Where does the string "triclinic" occur in the entries below? Copy every line where it does.

┌─ Information shown

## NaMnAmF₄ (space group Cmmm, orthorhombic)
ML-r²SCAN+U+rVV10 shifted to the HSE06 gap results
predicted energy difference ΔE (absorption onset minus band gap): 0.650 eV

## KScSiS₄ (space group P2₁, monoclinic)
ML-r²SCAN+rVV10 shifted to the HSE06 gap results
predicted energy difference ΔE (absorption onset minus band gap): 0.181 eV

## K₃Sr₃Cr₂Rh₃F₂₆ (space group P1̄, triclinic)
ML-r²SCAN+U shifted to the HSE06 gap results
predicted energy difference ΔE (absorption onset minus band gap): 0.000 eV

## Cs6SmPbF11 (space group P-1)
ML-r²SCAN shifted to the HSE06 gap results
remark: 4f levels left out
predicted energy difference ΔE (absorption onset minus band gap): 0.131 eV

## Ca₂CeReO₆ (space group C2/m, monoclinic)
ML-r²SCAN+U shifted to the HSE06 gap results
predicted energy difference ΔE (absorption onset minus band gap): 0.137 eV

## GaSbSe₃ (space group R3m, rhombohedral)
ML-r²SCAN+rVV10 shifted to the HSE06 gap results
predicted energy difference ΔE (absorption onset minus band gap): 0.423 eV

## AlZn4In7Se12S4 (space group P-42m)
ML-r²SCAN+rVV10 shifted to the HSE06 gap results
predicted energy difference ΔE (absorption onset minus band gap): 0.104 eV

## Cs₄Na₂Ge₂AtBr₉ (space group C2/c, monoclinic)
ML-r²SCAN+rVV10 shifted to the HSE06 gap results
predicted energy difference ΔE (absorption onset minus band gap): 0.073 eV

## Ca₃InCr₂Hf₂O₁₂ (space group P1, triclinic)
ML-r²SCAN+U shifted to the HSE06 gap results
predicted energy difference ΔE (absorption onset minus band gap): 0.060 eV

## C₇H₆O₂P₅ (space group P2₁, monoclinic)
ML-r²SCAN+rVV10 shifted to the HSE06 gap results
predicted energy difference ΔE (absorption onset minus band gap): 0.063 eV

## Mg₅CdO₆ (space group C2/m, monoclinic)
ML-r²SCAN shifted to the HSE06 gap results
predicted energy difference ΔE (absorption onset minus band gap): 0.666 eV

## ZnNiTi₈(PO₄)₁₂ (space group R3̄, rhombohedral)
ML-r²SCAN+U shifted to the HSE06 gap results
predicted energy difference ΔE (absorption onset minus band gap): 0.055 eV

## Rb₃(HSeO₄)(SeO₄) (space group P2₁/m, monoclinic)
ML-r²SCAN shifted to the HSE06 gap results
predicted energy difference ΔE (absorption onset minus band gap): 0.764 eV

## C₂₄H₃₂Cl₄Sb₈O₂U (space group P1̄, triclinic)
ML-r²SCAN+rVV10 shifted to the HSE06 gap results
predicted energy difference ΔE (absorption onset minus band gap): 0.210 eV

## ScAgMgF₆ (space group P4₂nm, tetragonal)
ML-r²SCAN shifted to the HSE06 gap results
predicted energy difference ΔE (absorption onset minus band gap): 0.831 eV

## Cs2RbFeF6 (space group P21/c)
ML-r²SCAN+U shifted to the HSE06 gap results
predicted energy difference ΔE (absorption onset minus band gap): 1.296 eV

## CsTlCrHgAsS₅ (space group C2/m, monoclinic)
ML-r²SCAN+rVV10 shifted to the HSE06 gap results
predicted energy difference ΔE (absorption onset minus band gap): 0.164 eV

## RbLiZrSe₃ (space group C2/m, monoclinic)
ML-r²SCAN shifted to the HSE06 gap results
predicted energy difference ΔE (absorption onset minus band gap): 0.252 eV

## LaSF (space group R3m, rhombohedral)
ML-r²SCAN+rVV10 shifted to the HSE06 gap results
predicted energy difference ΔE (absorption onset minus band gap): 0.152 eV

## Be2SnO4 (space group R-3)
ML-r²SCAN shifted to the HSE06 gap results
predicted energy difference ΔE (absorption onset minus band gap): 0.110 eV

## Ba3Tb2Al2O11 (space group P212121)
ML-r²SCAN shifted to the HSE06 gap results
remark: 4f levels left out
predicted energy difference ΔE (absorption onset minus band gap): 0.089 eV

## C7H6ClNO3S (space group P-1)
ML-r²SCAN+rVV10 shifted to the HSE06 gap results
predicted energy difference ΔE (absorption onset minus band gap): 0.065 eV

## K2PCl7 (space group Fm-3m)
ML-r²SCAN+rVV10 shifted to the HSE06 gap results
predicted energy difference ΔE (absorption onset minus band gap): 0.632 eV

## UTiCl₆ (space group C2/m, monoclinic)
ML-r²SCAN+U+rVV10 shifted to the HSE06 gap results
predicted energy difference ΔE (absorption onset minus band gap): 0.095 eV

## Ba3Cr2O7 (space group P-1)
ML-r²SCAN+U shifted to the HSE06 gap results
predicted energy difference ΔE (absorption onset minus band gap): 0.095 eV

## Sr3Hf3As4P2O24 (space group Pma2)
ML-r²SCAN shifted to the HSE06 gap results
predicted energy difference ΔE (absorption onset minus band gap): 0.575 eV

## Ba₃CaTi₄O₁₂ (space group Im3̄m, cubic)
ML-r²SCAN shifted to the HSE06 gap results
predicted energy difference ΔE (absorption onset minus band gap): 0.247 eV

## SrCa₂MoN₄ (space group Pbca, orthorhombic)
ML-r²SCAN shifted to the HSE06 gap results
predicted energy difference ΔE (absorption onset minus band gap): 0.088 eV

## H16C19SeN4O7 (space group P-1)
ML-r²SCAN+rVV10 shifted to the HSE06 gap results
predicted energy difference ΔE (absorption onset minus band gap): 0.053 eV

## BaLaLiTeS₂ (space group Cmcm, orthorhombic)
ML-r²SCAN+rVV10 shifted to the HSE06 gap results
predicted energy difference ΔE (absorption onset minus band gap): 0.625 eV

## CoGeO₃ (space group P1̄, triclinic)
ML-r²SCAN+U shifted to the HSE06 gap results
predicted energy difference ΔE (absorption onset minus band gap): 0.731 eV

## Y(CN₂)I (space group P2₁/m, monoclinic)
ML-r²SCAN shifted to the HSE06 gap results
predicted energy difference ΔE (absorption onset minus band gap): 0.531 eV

└─

• _Exercise output_:
## K₃Sr₃Cr₂Rh₃F₂₆ (space group P1̄, triclinic)
## Ca₃InCr₂Hf₂O₁₂ (space group P1, triclinic)
## C₂₄H₃₂Cl₄Sb₈O₂U (space group P1̄, triclinic)
## CoGeO₃ (space group P1̄, triclinic)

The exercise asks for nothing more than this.